Problem statement:
Set down, without alteration, the lines from the one that contains "in the (100)" through the final line of the material below.

Data section:

^^^^^^^^^^^^^^^^

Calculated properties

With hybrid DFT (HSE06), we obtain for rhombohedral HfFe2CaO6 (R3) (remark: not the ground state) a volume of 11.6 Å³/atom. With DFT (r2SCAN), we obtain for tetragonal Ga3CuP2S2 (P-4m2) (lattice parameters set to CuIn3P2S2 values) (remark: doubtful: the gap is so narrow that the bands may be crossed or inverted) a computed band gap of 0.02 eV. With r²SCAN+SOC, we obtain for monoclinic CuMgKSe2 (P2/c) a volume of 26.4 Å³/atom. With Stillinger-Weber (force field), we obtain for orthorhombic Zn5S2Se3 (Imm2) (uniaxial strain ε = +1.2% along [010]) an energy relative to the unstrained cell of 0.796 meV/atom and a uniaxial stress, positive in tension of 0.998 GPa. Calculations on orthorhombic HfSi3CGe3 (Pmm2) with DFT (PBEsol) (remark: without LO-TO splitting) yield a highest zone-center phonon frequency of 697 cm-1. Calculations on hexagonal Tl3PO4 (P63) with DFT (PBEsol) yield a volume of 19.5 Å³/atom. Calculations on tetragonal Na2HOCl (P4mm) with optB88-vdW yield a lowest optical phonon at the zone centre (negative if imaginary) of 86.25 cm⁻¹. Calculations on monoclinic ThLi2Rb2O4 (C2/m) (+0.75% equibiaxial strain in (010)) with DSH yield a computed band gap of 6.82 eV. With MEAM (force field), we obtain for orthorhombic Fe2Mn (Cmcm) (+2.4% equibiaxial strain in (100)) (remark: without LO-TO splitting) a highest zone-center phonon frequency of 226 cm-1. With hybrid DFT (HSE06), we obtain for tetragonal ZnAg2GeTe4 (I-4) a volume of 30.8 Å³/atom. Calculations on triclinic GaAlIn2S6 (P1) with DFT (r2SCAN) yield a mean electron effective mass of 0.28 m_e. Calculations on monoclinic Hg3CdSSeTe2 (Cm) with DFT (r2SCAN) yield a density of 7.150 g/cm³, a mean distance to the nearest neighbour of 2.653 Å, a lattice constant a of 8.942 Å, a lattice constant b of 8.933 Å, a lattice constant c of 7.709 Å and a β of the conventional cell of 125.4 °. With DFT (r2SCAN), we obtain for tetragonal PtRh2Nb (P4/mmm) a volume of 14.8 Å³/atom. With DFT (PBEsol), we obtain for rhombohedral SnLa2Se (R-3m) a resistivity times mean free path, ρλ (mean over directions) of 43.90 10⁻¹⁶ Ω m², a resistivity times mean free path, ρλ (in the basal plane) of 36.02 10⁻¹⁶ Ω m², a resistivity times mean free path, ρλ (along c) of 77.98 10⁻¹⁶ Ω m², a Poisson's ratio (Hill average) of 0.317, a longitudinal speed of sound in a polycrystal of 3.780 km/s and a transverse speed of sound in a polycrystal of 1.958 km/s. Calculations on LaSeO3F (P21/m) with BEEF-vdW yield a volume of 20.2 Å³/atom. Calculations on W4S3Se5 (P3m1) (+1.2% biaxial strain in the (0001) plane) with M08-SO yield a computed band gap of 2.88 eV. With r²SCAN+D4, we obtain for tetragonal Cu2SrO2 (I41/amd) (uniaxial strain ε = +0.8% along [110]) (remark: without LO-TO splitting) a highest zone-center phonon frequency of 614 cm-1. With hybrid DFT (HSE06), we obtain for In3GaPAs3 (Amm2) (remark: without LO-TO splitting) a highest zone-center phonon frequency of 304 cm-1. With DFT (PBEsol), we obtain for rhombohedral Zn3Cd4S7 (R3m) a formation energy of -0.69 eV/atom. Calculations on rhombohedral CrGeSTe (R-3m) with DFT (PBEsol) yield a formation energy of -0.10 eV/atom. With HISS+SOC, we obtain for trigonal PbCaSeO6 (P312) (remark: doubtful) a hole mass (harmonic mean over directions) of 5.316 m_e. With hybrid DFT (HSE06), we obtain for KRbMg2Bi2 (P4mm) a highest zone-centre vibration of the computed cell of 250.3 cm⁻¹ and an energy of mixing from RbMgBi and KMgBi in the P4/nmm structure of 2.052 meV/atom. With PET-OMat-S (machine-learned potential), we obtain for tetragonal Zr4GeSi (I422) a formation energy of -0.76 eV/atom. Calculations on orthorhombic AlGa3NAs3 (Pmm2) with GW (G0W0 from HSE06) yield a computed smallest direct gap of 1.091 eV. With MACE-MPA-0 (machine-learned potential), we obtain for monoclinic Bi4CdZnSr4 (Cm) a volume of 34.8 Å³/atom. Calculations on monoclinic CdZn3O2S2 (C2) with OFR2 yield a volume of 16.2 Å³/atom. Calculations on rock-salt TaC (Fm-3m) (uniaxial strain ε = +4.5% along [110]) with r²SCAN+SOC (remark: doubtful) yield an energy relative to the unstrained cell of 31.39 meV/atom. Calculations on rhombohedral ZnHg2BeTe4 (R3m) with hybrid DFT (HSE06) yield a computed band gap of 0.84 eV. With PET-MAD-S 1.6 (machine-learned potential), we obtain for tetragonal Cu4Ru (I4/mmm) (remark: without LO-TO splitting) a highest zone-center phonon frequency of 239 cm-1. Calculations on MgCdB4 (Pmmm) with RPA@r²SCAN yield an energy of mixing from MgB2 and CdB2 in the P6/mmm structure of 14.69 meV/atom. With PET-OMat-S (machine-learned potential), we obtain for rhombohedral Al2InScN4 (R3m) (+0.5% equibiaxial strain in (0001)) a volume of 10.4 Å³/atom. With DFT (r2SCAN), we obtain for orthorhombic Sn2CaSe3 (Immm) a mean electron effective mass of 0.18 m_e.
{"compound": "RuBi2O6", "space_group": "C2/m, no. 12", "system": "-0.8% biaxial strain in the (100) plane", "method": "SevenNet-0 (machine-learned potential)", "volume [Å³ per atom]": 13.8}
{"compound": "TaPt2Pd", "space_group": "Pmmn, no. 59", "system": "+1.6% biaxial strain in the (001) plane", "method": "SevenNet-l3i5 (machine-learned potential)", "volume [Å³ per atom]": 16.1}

^^^^^^^^^^^^^^^^

Exercise result:
{"compound": "RuBi2O6", "space_group": "C2/m, no. 12", "system": "-0.8% biaxial strain in the (100) plane", "method": "SevenNet-0 (machine-learned potential)", "volume [Å³ per atom]": 13.8}
{"compound": "TaPt2Pd", "space_group": "Pmmn, no. 59", "system": "+1.6% biaxial strain in the (001) plane", "method": "SevenNet-l3i5 (machine-learned potential)", "volume [Å³ per atom]": 16.1}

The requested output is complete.